### [The task]
Look over the listing below and report how many of its lines contain the string "bulk", with no other words.

### [Material for the task]
A fitted model's guesses for materials that may not exist (not first-principles results):

BaMgSn<sub>2</sub>F<sub>8</sub> [No. 2] was studied in ML-r²SCAN+rVV10, where its bulk modulus equals 36.5 GPa.
Within ML-r²SCAN+rVV10, LuZr2NbO8 [C2] is found to have a bulk modulus of 176 GPa.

A fitted model's guesses for real and hypothetical materials.

crystal & symmetry & theory & K$_{0}$ [GPa] \\
\hline
Ba6CaNi2W3O18 & P-3m1 & ML-r²SCAN+U & 129 \\
PdSn$_{4}$ & #68 & ML-r2SCAN & 66 \\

### [Solution to this problem]
2